Exercise directions:
For each line of the data below that includes the string "wavelength", count one, and answer with the sum only.

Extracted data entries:

{"formula": "tetragonal ordered AlAs0.5P0.5", "sg": "P-4m2", "xc": "r2SCAN+D3(BJ)", "remark": "doubtful: it includes the strain energy of another functional's geometry", "energy relative to the composition-weighted average of AlAs and AlP in their F-43m forms [meV atom⁻¹]": 6.658}
{"formula": "WSiGe", "sg": "Pmmn", "case": "(010) surface, 12.1 Å film", "xc": "r2SCAN meta-GGA", "work function Φ [eV]": 4.60}
{"formula": "trigonal FeI2", "sg": "P-3m1", "case": "substitutional Ga impurity at the Fe site, 1 in 8", "xc": "PET-OMat-S (machine-learned potential)", "remark": "doubtful: it includes the strain energy of another functional's geometry", "substitutional energy [eV]": -0.98}
{"formula": "monoclinic Ge2SiN4(010) surface", "sg": "P2_1/m", "case": "7.6 Å film", "xc": "DFT (PBE)", "conduction band minimum below the vacuum level [eV]": 4.82}
{"formula": "GeSe", "case": "Pb substituting for Ge in a sheet, 1 in 16", "xc": "HSE06@PBE", "calculated largest gap near E_F [eV]": 1.387, "calculated HOMO-LUMO gap [eV]": 1.387}
{"formula": "monoclinic AlGaO3", "sg": "Pm", "xc": "MACE-MPA-0+D3(BJ) (machine-learned potential)", "E_f [eV/atom]": -2.57}
{"formula": "Rb", "sg": "Im-3m", "case": "Ba substituting for Rb, 1 in 32", "xc": "rev-vdW-DF2", "density of states N(E) averaged over approximately E_F ± 0.4 eV [states/eV per atom]": 0.959}
{"formula": "monoclinic ordered Sc0.6Ga0.4N", "sg": "C2/m", "xc": "DFT (PBEsol)", "electron effective mass m* [mₑ]": 0.46}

Simulation summary

Task: estimate the r2SCAN+rVV10 result for Pt2Se (#11).
Answer: net magnetic moment μ 0.0 μB/atom

Q: What does r2SCAN give for Mn2Ga6P (#18)?
A: The formation energy is -0.2 eV atom⁻¹.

Calculated properties

formula & symmetry & case & functional & result \\
\hline
La3In2 & Immm & -2.4% biaxial strain in the (010) plane & r2SCAN+SOC & density of states N(E) averaged over approximately EF ± 0.2 eV 0.736 states/eV per atom; strain energy per atom 8.244 meV/atom; mean biaxial stress (tension positive) -1.784 GPa \\
Ta-Ru compound Ta3Ru & Fm-3m, no. 225 & - & hybrid DFT (HSE06) & density of states N(E) averaged over approximately EF ± 0.2 eV 0.520 states/eV per atom; mean carrier speed at the Fermi energy 5.375 10⁵ m/s \\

Simulation summary

| Formula | Symmetry | Functional | G [GPa] | E-modulus [GPa] | Lateral contraction ratio ν | Theoretical density [g/cm³] | Bulk modulus B [GPa] | Universal elastic anisotropy index |
|---|---|---|---|---|---|---|---|---|
| YbBr2 | Pbca | r²SCAN+rVV10 | 16.8 | 43.1 | 0.28 | 6.44 | 32.4 | 0.33 |
| Ni12ZrB6 | R-3m | DFT-r2SCAN | 94.7 | 250 | 0.32 | 7.82 | 234 | 0.55 |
Calculated properties

* Ga2Ru3Nb (#123): r2SCAN interband ε2 at 3 eV 25, interband ε2 at 5 eV 14
* Ni3Zn4 (P63/m): r2SCAN interband ε2 at 0.5 eV 70, interband ε2 at 0.75 eV 52, interband ε2 at 1 eV 35, interband ε2 at 1.25 eV 31, interband ε2 at 1.5 eV 24, interband ε2 at 2 eV 14
* Ag3F (#25): r2SCAN interband ε2 at 0.5 eV 0.00, interband ε2 at 0.75 eV 0.02, interband ε2 at 1 eV 0.56, interband ε2 at 1.25 eV 1.2, interband ε2 at 1.5 eV 1.2, interband ε2 at 2 eV 5.4
* AlCr8Nb3 (#160): r2SCAN interband ε2 at 0.5 eV 67, interband ε2 at 0.75 eV 51, interband ε2 at 1 eV 42, interband ε2 at 1.25 eV 38, interband ε2 at 1.5 eV 40, interband ε2 at 2 eV 44
* YNiPb (Pnma): r2SCAN interband ε2 at 3 eV 13, interband ε2 at 5 eV 9.0
* TaAu2Zn (P4/mmm): r2SCAN interband ε2 at 3 eV 12, interband ε2 at 5 eV 11
* CaNi6Ge4 (P-6m2): r2SCAN interband ε2 at 0.5 eV 72, interband ε2 at 0.75 eV 61, interband ε2 at 1 eV 31, interband ε2 at 1.25 eV 22, interband ε2 at 1.5 eV 21, interband ε2 at 2 eV 20
* Pt3FeSc4 (#123): r2SCAN interband ε2 at 3 eV 5.8, interband ε2 at 5 eV 15
* AlGa8 (#139): r2SCAN interband ε2 at 3 eV 3.9, interband ε2 at 5 eV 1.2
* ZrHfSc3 (#12): r2SCAN interband ε2 at 3 eV 13, interband ε2 at 5 eV 5.8
* In3AuLa (#107): r2SCAN interband ε2 at 0.5 eV 39, interband ε2 at 0.75 eV 59, interband ε2 at 1 eV 37, interband ε2 at 1.25 eV 31, interband ε2 at 1.5 eV 30, interband ε2 at 2 eV 24
* Rh2MgSc3 (#123): r2SCAN interband ε2 at 0.5 eV 84, interband ε2 at 0.75 eV 44, interband ε2 at 1 eV 25, interband ε2 at 1.25 eV 19, interband ε2 at 1.5 eV 17, interband ε2 at 2 eV 12
* Ga3La5Ca (#193): r2SCAN interband ε2 at 0.5 eV 57, interband ε2 at 0.75 eV 44, interband ε2 at 1 eV 37, interband ε2 at 1.25 eV 34, interband ε2 at 1.5 eV 33, interband ε2 at 2 eV 25
* InLa2CaO (#123): r²SCAN+rVV10 interband ε2 at 3 eV 8.0, interband ε2 at 5 eV 7.6
* Bi3La10Te3 (#189): r²SCAN+rVV10 interband ε2 at 3 eV 9.8, interband ε2 at 5 eV 9.9
* Ag3MgBa (#194): r2SCAN interband ε2 at 0.5 eV 36, interband ε2 at 0.75 eV 46, interband ε2 at 1 eV 27, interband ε2 at 1.25 eV 21, interband ε2 at 1.5 eV 20, interband ε2 at 2 eV 13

At the r2SCAN+DMFT at 600 K with a fixed double counting level, the erbium cobalt boride ErCoB4 [Cmmm, #65] (double counting: fixed, bands: r2scan, kelvin: 600, wavelength: 5000) (remark: 4f levels left out) shows a paramagnetic gap from the DMFT optics calculation of 0.0 eV, a 5000 nm optical reflectivity within DMFT of 88 %, an absorption coefficient at a wavelength of 5000 nm from dynamical mean-field theory of 28.1 per μm, a DMFT optical spectral weight below 0.5 eV relative to band theory of 92 %, an α_sol (flat surface, DMFT) of 53 % and a visible light transmittance of a 10 nm metal film (DMFT) of 30 %.
At the r2SCAN+DMFT at 600 K with no U on the anions level, LiMgMn2GeAs [P4mm, #99] (double counting: following, bands: r2scan, kelvin: 600, wavelength: 5000) shows a paramagnetic gap from the DMFT optics calculation of 0.0 eV, a 5000 nm optical reflectivity within DMFT of 57 %, an absorption coefficient at a wavelength of 5000 nm from dynamical mean-field theory of 8.5 per μm, a DMFT optical spectral weight below 0.5 eV relative to band theory of 34 %, an α_sol (flat metal surface, DMFT) of 59 % and a visible light transmittance of a 10 nm metal film (DMFT) of 37 %.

crystal, space group, system, functional, result
Sr2CoH6, Fm-3m, "Bi substituting for Sr, 1 in 8", PBEsol, density of electronic states g(E) within roughly 0.4 eV on either side of the Fermi level 0.199 states/eV per atom
cubic ordered GaSb0.75As0.25, P-43m, -, LDA, bulk modulus K 59 GPa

Completed exercise:
2